Every entry in this listing should be written out exactly.

------ Records ------

{"compound": "In2Ga5N4As3", "space_group": "Cm", "method": "r2SCAN", "computed band gap [eV]": 0.0}
{"compound": "Li2CuP", "space_group": "F-43m", "system": "on the lattice of Li2CuAs", "method": "TASK", "computed band gap [eV]": 2.0}
{"compound": "SnS2", "space_group": "Pna21", "measured": "SnS2 (2H): band gap = 2.18 eV", "method": "HSE06", "computed band gap [eV]": 2.9}
{"compound": "Ti4CuInC2", "space_group": "P-6m2", "method": "HSE06", "computed band gap [eV]": 0.0}
{"compound": "MgB2C2", "space_group": "Pnnm", "system": "at 10 GPa", "method": "HSE06", "computed band gap [eV]": 1.9}
{"compound": "ordered BiAl0.5Ga0.5O3", "space_group": "Cm", "method": "HSE06", "computed band gap [eV]": 3.4}
{"compound": "CdZrPbO5", "space_group": "P-1", "method": "BLYP", "computed band gap [eV]": 1.3}
{"compound": "PtN2O2", "space_group": "R-3m", "system": "at 3 GPa", "method": "rVV10", "computed band gap [eV]": 1.5}
{"compound": "CaO2", "space_group": "C2/c", "method": "DD-RSH-CAM", "computed band gap [eV]": 7.9}
{"compound": "KInCl3", "space_group": "R3", "system": "-1% biaxial strain in the (0001) plane", "method": "HSEsol", "computed band gap [eV]": 2.9}
{"compound": "La2Pd2PSbO2", "space_group": "P4mm", "method": "PBEsol+DMFT", "computed band gap [eV]": 0.0}
{"compound": "In3Al2GaSb6", "space_group": "C2/m", "method": "HSE06", "computed band gap [eV]": 0.0}
{"compound": "Na2Al2Po3Te", "space_group": "Fmm2", "method": "PBEsol", "computed band gap [eV]": 0.9}
{"compound": "monoclinic Y2O3", "space_group": "C2/m", "system": "+0.75% uniaxial strain along [100]", "measured": "unstrained Y2O3 (Ia-3): band gap = 5.6 eV (approximate value)", "method": "DD-RSH-CAM", "computed band gap [eV]": 7.1}
{"compound": "V2IrC", "space_group": "R3m", "method": "PBEsol", "computed band gap [eV]": 0.0}
{"compound": "ordered MgSe0.5Te0.5", "space_group": "I-42d", "system": "+0.75% biaxial strain in the (100) plane", "method": "evGW0@PBEsol", "computed band gap [eV]": 3.6}
{"compound": "InGaBAlP4", "space_group": "Pm", "method": "rev-vdW-DF2", "computed band gap [eV]": 0.5}
{"compound": "PdCaF6", "space_group": "R-3", "method": "optB88-vdW", "computed band gap [eV]": 1.9}
{"compound": "HgBe3S2Se2", "space_group": "Pmm2", "system": "-0.8% biaxial strain in the (001) plane", "method": "HISS", "computed band gap [eV]": 2.7}
{"compound": "SrGaSb", "space_group": "P3m1", "method": "HSE06", "computed band gap [eV]": 0.3}
{"compound": "Au2In", "space_group": "I4/mcm", "method": "HSEsol", "computed band gap [eV]": 0.0}
{"compound": "HfSiO4", "space_group": "I41/amd", "measured": "HfSiO4 (amorphous): band gap = 6.0 eV", "method": "GW (G₀W₀@HSE06)", "computed band gap [eV]": 8.3}
{"compound": "Ca2LaAlO", "space_group": "P4/mmm", "method": "r2SCAN", "computed band gap [eV]": 0.0}
{"compound": "ordered BaS0.25Se0.75", "space_group": "Cmmm", "method": "B1WC", "computed band gap [eV]": 2.9}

compound	symmetry	method	electron effective mass [m0]
MgGeZn2O4	Cm	DFT (PBE)	0.66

First-principles data

compound & space group & functional & shear modulus G [GPa] & Young's modulus (Y) [GPa] \\
\hline
ReW4Si10 & #71 & r2SCAN & 191 & 452 \\
AlGaS3 & #62 & r²SCAN+rVV10 & 28 & 69 \\
TiSc2C2 & #164 & r2SCAN & 66 & 166 \\
Ac2Pb2O7 & #4 & r²SCAN+rVV10 & 47 & 125 \\
AgNi2CoO6 & C2/m & r²SCAN+U+rVV10 & 40 & 106 \\
Mg20BaB32 & #191 & r2SCAN & 87 & 204 \\
MnFe2VSb(PO4)6 & R3 & r²SCAN+U & 43 & 103 \\
CrAlSr2O5 & #46 & r2SCAN & 75 & 189 \\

------

▸ Solution:
{"compound": "In2Ga5N4As3", "space_group": "Cm", "method": "r2SCAN", "computed band gap [eV]": 0.0}
{"compound": "Li2CuP", "space_group": "F-43m", "system": "on the lattice of Li2CuAs", "method": "TASK", "computed band gap [eV]": 2.0}
{"compound": "SnS2", "space_group": "Pna21", "measured": "SnS2 (2H): band gap = 2.18 eV", "method": "HSE06", "computed band gap [eV]": 2.9}
{"compound": "Ti4CuInC2", "space_group": "P-6m2", "method": "HSE06", "computed band gap [eV]": 0.0}
{"compound": "MgB2C2", "space_group": "Pnnm", "system": "at 10 GPa", "method": "HSE06", "computed band gap [eV]": 1.9}
{"compound": "ordered BiAl0.5Ga0.5O3", "space_group": "Cm", "method": "HSE06", "computed band gap [eV]": 3.4}
{"compound": "CdZrPbO5", "space_group": "P-1", "method": "BLYP", "computed band gap [eV]": 1.3}
{"compound": "PtN2O2", "space_group": "R-3m", "system": "at 3 GPa", "method": "rVV10", "computed band gap [eV]": 1.5}
{"compound": "CaO2", "space_group": "C2/c", "method": "DD-RSH-CAM", "computed band gap [eV]": 7.9}
{"compound": "KInCl3", "space_group": "R3", "system": "-1% biaxial strain in the (0001) plane", "method": "HSEsol", "computed band gap [eV]": 2.9}
{"compound": "La2Pd2PSbO2", "space_group": "P4mm", "method": "PBEsol+DMFT", "computed band gap [eV]": 0.0}
{"compound": "In3Al2GaSb6", "space_group": "C2/m", "method": "HSE06", "computed band gap [eV]": 0.0}
{"compound": "Na2Al2Po3Te", "space_group": "Fmm2", "method": "PBEsol", "computed band gap [eV]": 0.9}
{"compound": "monoclinic Y2O3", "space_group": "C2/m", "system": "+0.75% uniaxial strain along [100]", "measured": "unstrained Y2O3 (Ia-3): band gap = 5.6 eV (approximate value)", "method": "DD-RSH-CAM", "computed band gap [eV]": 7.1}
{"compound": "V2IrC", "space_group": "R3m", "method": "PBEsol", "computed band gap [eV]": 0.0}
{"compound": "ordered MgSe0.5Te0.5", "space_group": "I-42d", "system": "+0.75% biaxial strain in the (100) plane", "method": "evGW0@PBEsol", "computed band gap [eV]": 3.6}
{"compound": "InGaBAlP4", "space_group": "Pm", "method": "rev-vdW-DF2", "computed band gap [eV]": 0.5}
{"compound": "PdCaF6", "space_group": "R-3", "method": "optB88-vdW", "computed band gap [eV]": 1.9}
{"compound": "HgBe3S2Se2", "space_group": "Pmm2", "system": "-0.8% biaxial strain in the (001) plane", "method": "HISS", "computed band gap [eV]": 2.7}
{"compound": "SrGaSb", "space_group": "P3m1", "method": "HSE06", "computed band gap [eV]": 0.3}
{"compound": "Au2In", "space_group": "I4/mcm", "method": "HSEsol", "computed band gap [eV]": 0.0}
{"compound": "HfSiO4", "space_group": "I41/amd", "measured": "HfSiO4 (amorphous): band gap = 6.0 eV", "method": "GW (G₀W₀@HSE06)", "computed band gap [eV]": 8.3}
{"compound": "Ca2LaAlO", "space_group": "P4/mmm", "method": "r2SCAN", "computed band gap [eV]": 0.0}
{"compound": "ordered BaS0.25Se0.75", "space_group": "Cmmm", "method": "B1WC", "computed band gap [eV]": 2.9}

compound	symmetry	method	electron effective mass [m0]
MgGeZn2O4	Cm	DFT (PBE)	0.66

First-principles data

compound & space group & functional & shear modulus G [GPa] & Young's modulus (Y) [GPa] \\
\hline
ReW4Si10 & #71 & r2SCAN & 191 & 452 \\
AlGaS3 & #62 & r²SCAN+rVV10 & 28 & 69 \\
TiSc2C2 & #164 & r2SCAN & 66 & 166 \\
Ac2Pb2O7 & #4 & r²SCAN+rVV10 & 47 & 125 \\
AgNi2CoO6 & C2/m & r²SCAN+U+rVV10 & 40 & 106 \\
Mg20BaB32 & #191 & r2SCAN & 87 & 204 \\
MnFe2VSb(PO4)6 & R3 & r²SCAN+U & 43 & 103 \\
CrAlSr2O5 & #46 & r2SCAN & 75 & 189 \\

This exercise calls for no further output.